TASK ITEM: Take the entries that follow and return exactly the lines from the one holding "Approximate values from a learned model for materials" through the one holding "When manganese(II) carbodiimide", both included. Nothing else is needed.

Saved data entries:
☆ ☆ ☆ ☆ ☆
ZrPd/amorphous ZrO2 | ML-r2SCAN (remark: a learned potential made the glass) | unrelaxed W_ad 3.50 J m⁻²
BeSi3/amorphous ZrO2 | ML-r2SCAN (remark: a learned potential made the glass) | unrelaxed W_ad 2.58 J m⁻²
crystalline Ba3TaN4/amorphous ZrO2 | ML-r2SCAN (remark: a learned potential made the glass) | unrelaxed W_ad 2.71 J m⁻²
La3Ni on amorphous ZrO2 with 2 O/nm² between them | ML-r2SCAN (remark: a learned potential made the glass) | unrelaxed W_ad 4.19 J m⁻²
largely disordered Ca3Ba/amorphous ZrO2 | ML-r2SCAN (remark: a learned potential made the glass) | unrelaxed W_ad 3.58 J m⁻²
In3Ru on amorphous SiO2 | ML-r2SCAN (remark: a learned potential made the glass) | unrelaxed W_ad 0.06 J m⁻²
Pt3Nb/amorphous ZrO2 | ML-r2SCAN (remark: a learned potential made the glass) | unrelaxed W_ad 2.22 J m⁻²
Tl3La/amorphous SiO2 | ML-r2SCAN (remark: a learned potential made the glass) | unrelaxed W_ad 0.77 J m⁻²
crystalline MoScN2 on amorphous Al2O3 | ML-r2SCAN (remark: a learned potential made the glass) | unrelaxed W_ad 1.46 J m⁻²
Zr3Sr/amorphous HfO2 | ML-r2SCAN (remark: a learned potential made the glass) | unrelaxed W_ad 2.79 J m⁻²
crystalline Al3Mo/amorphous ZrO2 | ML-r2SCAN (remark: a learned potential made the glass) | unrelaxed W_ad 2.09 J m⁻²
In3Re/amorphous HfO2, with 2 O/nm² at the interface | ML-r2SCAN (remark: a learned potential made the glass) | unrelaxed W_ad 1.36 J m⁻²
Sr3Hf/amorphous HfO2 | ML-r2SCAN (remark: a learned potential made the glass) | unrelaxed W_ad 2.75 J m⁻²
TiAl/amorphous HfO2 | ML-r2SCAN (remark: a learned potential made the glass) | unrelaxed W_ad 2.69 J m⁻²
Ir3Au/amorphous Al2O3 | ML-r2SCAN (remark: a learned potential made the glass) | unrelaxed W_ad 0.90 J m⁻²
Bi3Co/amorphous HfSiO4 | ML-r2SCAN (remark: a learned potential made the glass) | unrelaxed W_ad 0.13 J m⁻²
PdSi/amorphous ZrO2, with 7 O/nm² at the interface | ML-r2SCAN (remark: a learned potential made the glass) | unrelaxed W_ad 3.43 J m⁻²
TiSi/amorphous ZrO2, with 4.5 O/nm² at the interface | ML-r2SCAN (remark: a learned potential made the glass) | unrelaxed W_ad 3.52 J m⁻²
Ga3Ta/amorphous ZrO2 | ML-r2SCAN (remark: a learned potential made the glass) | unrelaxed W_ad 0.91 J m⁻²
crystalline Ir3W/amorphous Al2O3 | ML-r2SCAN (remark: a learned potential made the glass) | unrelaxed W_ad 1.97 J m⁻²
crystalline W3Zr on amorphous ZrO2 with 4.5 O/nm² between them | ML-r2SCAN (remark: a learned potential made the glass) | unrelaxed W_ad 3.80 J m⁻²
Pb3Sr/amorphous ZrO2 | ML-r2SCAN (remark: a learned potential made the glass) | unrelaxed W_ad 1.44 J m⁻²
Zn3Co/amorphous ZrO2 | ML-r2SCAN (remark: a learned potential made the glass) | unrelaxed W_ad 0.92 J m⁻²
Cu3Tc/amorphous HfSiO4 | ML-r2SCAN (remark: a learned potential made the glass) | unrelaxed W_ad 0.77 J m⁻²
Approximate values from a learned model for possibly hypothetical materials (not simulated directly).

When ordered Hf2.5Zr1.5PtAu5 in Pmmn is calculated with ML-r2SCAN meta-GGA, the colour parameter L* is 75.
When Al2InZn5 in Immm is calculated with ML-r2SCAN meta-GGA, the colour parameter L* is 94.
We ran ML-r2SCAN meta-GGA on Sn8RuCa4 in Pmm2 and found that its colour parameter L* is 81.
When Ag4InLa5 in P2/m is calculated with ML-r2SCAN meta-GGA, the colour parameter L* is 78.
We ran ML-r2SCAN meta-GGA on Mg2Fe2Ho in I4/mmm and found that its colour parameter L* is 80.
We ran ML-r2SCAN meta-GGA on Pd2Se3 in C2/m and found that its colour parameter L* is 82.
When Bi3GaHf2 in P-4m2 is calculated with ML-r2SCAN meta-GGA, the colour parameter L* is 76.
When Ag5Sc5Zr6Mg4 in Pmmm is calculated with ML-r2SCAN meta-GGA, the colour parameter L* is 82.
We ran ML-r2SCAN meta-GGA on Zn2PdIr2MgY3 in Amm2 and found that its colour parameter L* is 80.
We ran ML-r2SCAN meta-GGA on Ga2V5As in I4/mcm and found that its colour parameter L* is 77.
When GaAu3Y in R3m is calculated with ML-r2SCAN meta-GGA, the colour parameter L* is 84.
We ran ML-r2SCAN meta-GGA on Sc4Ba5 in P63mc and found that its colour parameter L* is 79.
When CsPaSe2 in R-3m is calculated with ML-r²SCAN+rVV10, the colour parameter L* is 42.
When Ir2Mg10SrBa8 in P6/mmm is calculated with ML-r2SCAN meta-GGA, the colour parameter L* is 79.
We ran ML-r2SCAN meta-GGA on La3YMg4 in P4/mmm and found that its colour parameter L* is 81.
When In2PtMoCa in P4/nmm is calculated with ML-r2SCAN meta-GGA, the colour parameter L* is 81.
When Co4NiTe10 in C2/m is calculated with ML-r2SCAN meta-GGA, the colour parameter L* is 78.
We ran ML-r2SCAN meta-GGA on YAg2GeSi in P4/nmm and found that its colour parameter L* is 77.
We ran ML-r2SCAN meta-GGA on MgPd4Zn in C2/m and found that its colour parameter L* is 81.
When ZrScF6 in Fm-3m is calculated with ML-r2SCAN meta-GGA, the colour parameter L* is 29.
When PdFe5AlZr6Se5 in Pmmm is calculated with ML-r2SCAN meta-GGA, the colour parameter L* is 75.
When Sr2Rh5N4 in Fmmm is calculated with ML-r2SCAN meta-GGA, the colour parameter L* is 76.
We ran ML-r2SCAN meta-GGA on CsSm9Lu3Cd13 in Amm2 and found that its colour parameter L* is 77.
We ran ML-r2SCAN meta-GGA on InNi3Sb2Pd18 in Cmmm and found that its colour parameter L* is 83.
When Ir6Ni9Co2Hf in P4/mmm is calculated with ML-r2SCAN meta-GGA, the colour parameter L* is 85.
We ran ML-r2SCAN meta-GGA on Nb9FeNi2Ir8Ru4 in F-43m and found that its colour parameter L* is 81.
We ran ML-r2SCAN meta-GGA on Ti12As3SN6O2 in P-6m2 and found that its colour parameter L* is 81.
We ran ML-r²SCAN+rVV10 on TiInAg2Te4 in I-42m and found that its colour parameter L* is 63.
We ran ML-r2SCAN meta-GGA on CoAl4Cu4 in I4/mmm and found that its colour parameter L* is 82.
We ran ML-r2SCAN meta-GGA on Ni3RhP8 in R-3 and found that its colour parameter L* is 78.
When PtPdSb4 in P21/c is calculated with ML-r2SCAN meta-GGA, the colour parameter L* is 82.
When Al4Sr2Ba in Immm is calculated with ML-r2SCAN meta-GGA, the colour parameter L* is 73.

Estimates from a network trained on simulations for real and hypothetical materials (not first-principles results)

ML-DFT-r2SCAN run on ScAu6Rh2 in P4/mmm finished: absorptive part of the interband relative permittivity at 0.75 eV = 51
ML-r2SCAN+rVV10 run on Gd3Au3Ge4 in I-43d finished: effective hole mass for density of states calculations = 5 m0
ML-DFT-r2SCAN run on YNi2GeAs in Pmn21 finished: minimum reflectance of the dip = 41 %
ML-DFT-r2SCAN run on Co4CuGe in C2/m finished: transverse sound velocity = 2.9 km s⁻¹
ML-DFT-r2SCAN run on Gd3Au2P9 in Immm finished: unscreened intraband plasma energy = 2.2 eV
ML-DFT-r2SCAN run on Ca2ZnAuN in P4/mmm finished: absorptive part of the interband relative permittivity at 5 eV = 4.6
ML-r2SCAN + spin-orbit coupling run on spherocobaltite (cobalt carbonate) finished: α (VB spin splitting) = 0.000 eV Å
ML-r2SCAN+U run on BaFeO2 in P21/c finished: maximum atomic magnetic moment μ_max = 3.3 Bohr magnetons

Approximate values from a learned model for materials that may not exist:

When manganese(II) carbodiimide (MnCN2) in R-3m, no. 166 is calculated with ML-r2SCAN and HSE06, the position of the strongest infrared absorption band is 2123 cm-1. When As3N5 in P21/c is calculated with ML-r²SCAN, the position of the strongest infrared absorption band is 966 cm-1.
☆ ☆ ☆ ☆ ☆
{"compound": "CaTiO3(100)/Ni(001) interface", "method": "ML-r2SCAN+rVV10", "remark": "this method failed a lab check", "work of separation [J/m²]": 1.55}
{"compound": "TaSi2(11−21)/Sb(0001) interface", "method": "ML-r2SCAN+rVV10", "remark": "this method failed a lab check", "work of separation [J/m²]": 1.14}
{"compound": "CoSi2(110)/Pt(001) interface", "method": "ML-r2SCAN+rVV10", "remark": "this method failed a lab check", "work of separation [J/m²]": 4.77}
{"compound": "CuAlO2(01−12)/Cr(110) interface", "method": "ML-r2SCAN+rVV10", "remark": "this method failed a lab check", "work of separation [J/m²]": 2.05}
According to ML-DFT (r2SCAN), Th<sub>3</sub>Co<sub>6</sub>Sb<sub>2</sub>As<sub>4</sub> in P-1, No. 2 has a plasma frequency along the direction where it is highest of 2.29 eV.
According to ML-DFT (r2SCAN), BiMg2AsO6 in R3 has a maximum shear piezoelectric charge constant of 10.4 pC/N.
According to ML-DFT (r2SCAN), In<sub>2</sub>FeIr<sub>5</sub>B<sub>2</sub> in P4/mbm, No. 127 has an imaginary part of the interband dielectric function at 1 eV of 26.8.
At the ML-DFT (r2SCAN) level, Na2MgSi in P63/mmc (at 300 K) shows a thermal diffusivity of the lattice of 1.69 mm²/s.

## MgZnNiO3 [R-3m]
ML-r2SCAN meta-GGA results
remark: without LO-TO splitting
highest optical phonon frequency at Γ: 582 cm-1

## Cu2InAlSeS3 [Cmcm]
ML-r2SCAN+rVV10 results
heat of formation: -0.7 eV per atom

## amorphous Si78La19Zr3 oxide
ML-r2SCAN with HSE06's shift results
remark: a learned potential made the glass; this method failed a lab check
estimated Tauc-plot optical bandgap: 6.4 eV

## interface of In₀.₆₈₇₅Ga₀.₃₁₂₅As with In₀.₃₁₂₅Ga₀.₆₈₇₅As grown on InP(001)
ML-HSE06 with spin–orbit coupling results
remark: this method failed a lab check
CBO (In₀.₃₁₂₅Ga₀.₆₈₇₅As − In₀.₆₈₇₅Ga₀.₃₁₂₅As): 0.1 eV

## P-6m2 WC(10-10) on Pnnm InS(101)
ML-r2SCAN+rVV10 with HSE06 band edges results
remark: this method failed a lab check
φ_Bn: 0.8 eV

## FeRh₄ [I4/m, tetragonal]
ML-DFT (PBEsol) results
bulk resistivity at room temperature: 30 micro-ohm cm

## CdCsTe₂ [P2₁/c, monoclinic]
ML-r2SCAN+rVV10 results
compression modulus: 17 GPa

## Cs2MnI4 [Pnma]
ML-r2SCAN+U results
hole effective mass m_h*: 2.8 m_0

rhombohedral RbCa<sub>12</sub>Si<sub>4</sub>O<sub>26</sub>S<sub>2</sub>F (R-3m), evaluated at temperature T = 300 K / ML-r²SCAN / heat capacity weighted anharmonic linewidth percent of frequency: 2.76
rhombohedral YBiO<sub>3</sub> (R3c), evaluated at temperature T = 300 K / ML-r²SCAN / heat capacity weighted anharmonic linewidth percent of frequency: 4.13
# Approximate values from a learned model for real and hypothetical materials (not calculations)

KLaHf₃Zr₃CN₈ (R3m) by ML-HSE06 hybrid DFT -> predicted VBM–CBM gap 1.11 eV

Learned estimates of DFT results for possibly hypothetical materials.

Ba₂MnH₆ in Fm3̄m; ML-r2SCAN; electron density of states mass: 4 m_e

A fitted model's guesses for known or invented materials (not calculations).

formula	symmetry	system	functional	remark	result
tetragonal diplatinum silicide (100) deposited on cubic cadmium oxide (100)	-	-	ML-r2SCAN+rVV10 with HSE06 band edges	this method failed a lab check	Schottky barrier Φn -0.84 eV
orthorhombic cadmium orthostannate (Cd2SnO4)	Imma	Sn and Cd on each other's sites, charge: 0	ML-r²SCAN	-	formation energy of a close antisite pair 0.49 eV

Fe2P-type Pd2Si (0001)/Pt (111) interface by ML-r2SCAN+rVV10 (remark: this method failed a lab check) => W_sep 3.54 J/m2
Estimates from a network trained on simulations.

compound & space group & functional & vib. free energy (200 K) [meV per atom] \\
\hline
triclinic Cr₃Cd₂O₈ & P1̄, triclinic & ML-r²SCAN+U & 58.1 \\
☆ ☆ ☆ ☆ ☆
OUTPUT OF THE TASK:
Approximate values from a learned model for materials that may not exist:

When manganese(II) carbodiimide (MnCN2) in R-3m, no. 166 is calculated with ML-r2SCAN and HSE06, the position of the strongest infrared absorption band is 2123 cm-1. When As3N5 in P21/c is calculated with ML-r²SCAN, the position of the strongest infrared absorption band is 966 cm-1.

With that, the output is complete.